EXERCISE DETAILS:
Please write out every entry below, word for word.

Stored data
DFT results

Compound, Case, Functional, Remark, Result
(101) surface of α-cristobalite SiO2 with 4.9 Si–H bonds per nm², "reaction HfCl4 → HfCl3* + Cl* (opening one of the surface's Si-O bonds), A = 1.63 nm², P = 10 Pa", transition-state theory on optB88-vdW//r2SCAN+rVV10, "r2SCAN+rVV10 missed its lab check on sticking probabilities; the product can fall back, so it assumes a further step that takes 1 s; with estimated vibrations", "log10 of the net rate per site in s⁻¹, ignoring competing reactions (150 °C) -21.0; log10 of the net rate per site in s⁻¹, ignoring competing reactions (250 °C) -19.6; log10 of the net rate per site in s⁻¹, ignoring competing reactions (350 °C) -18.7; log10 of the net rate per site in s⁻¹, ignoring competing reactions (450 °C) -18.0"
bare tungsten(110), "reaction MoCl5 → MoCl4* + Cl* at a full inhibitor layer of 3-hexyne (bound by hexyne → C6H9* + ½ H2; 3.4 per nm²), A = 1.48 nm², P = 10 Pa", transition-state theory on optB88-vdW//r2SCAN+rVV10, "not checked against measurements; each molecule is taken to wait as the bound ion; from a constrained structure, not a true saddle; the adsorbed precursor is ionized, so this holds only at about one per cell; the inhibitors move aside, over an unknown barrier; the product can fall back, so it assumes a further step that takes 1 s; the top may be a constrained point on the way into the layer; with estimated vibrations", "log10 of the net rate per site in s⁻¹, ignoring competing reactions (250 °C) -17.8; log10 of the net rate per site in s⁻¹, ignoring competing reactions (400 °C) -16.7; log10 of the net rate per site in s⁻¹, ignoring competing reactions (550 °C) -16.1"
amorphous Si3N4 with 4.3×10¹⁴ cm⁻² NH2 and 4.3×10¹⁴ cm⁻² NH, "reaction [C5H7O2]* + Hf(NO3)4 → NO3* + [C5H7O2]Hf(NO3)3 at a full inhibitor layer of acetylacetone (enol) (bound by Hacac + NH2* → C5H7O2* + NH3; 3.4 per nm²), less one molecule per cell,, A = 1.16 nm², P = 10 Pa", transition-state theory on r2SCAN+rVV10, "not checked against measurements; from a constrained structure, not a true saddle; its edge-sharing tetrahedra may be unusually reactive; one patch of a glass that a learned potential made; the separated products may be too high; the slab has a lower form; with estimated vibrations", "log10 of the net rate per site in s⁻¹, ignoring competing reactions (150 °C) -19.5; log10 of the net rate per site in s⁻¹, ignoring competing reactions (250 °C) -14.0; log10 of the net rate per site in s⁻¹, ignoring competing reactions (350 °C) -12.3"
non-crystalline Al2O3 with 7.2 surface OH groups per square nanometer, "reaction Mo(CO)6 → Mo(CO)5* + CO at a full inhibitor layer of bis(dimethylamino)dimethylsilane (bound by SiMe2(NMe2)2 + H* → SiC4H12N* + C2H7N; 1.8 per nm²), less one molecule per cell,, A = 1.11 nm², P = 10 Pa", transition-state theory on HSE06-D3(BJ)//r2SCAN+rVV10, not checked against measurements; an unconfirmed saddle; one patch of a glass that a learned potential made; the slab has a lower form; with estimated vibrations, "log10 of the net rate per site in s⁻¹, ignoring competing reactions (150 °C) -4.8; log10 of the net rate per site in s⁻¹, ignoring competing reactions (250 °C) -4.0; log10 of the net rate per site in s⁻¹, ignoring competing reactions (350 °C) -3.4"
bare ruthenium(0001), "reaction [C2H5O]* + HfCl4 → Cl* + [C2H5O]HfCl3* at a full inhibitor layer of ethanol (bound by EtOH → C2H5O* + ½ H2; 5.7 per nm²), less one molecule per cell,, A = 1.57 nm², P = 10 Pa", transition-state theory on r2SCAN+rVV10, not checked against measurements; an unconfirmed saddle; the separated products may be too high; with estimated vibrations, "log10 of the net rate per site in s⁻¹, ignoring competing reactions (150 °C) 4.2; log10 of the net rate per site in s⁻¹, ignoring competing reactions (250 °C) 4.1; log10 of the net rate per site in s⁻¹, ignoring competing reactions (350 °C) 4.0"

OUTPUT OF THE EXERCISE:
DFT results

Compound, Case, Functional, Remark, Result
(101) surface of α-cristobalite SiO2 with 4.9 Si–H bonds per nm², "reaction HfCl4 → HfCl3* + Cl* (opening one of the surface's Si-O bonds), A = 1.63 nm², P = 10 Pa", transition-state theory on optB88-vdW//r2SCAN+rVV10, "r2SCAN+rVV10 missed its lab check on sticking probabilities; the product can fall back, so it assumes a further step that takes 1 s; with estimated vibrations", "log10 of the net rate per site in s⁻¹, ignoring competing reactions (150 °C) -21.0; log10 of the net rate per site in s⁻¹, ignoring competing reactions (250 °C) -19.6; log10 of the net rate per site in s⁻¹, ignoring competing reactions (350 °C) -18.7; log10 of the net rate per site in s⁻¹, ignoring competing reactions (450 °C) -18.0"
bare tungsten(110), "reaction MoCl5 → MoCl4* + Cl* at a full inhibitor layer of 3-hexyne (bound by hexyne → C6H9* + ½ H2; 3.4 per nm²), A = 1.48 nm², P = 10 Pa", transition-state theory on optB88-vdW//r2SCAN+rVV10, "not checked against measurements; each molecule is taken to wait as the bound ion; from a constrained structure, not a true saddle; the adsorbed precursor is ionized, so this holds only at about one per cell; the inhibitors move aside, over an unknown barrier; the product can fall back, so it assumes a further step that takes 1 s; the top may be a constrained point on the way into the layer; with estimated vibrations", "log10 of the net rate per site in s⁻¹, ignoring competing reactions (250 °C) -17.8; log10 of the net rate per site in s⁻¹, ignoring competing reactions (400 °C) -16.7; log10 of the net rate per site in s⁻¹, ignoring competing reactions (550 °C) -16.1"
amorphous Si3N4 with 4.3×10¹⁴ cm⁻² NH2 and 4.3×10¹⁴ cm⁻² NH, "reaction [C5H7O2]* + Hf(NO3)4 → NO3* + [C5H7O2]Hf(NO3)3 at a full inhibitor layer of acetylacetone (enol) (bound by Hacac + NH2* → C5H7O2* + NH3; 3.4 per nm²), less one molecule per cell,, A = 1.16 nm², P = 10 Pa", transition-state theory on r2SCAN+rVV10, "not checked against measurements; from a constrained structure, not a true saddle; its edge-sharing tetrahedra may be unusually reactive; one patch of a glass that a learned potential made; the separated products may be too high; the slab has a lower form; with estimated vibrations", "log10 of the net rate per site in s⁻¹, ignoring competing reactions (150 °C) -19.5; log10 of the net rate per site in s⁻¹, ignoring competing reactions (250 °C) -14.0; log10 of the net rate per site in s⁻¹, ignoring competing reactions (350 °C) -12.3"
non-crystalline Al2O3 with 7.2 surface OH groups per square nanometer, "reaction Mo(CO)6 → Mo(CO)5* + CO at a full inhibitor layer of bis(dimethylamino)dimethylsilane (bound by SiMe2(NMe2)2 + H* → SiC4H12N* + C2H7N; 1.8 per nm²), less one molecule per cell,, A = 1.11 nm², P = 10 Pa", transition-state theory on HSE06-D3(BJ)//r2SCAN+rVV10, not checked against measurements; an unconfirmed saddle; one patch of a glass that a learned potential made; the slab has a lower form; with estimated vibrations, "log10 of the net rate per site in s⁻¹, ignoring competing reactions (150 °C) -4.8; log10 of the net rate per site in s⁻¹, ignoring competing reactions (250 °C) -4.0; log10 of the net rate per site in s⁻¹, ignoring competing reactions (350 °C) -3.4"
bare ruthenium(0001), "reaction [C2H5O]* + HfCl4 → Cl* + [C2H5O]HfCl3* at a full inhibitor layer of ethanol (bound by EtOH → C2H5O* + ½ H2; 5.7 per nm²), less one molecule per cell,, A = 1.57 nm², P = 10 Pa", transition-state theory on r2SCAN+rVV10, not checked against measurements; an unconfirmed saddle; the separated products may be too high; with estimated vibrations, "log10 of the net rate per site in s⁻¹, ignoring competing reactions (150 °C) 4.2; log10 of the net rate per site in s⁻¹, ignoring competing reactions (250 °C) 4.1; log10 of the net rate per site in s⁻¹, ignoring competing reactions (350 °C) 4.0"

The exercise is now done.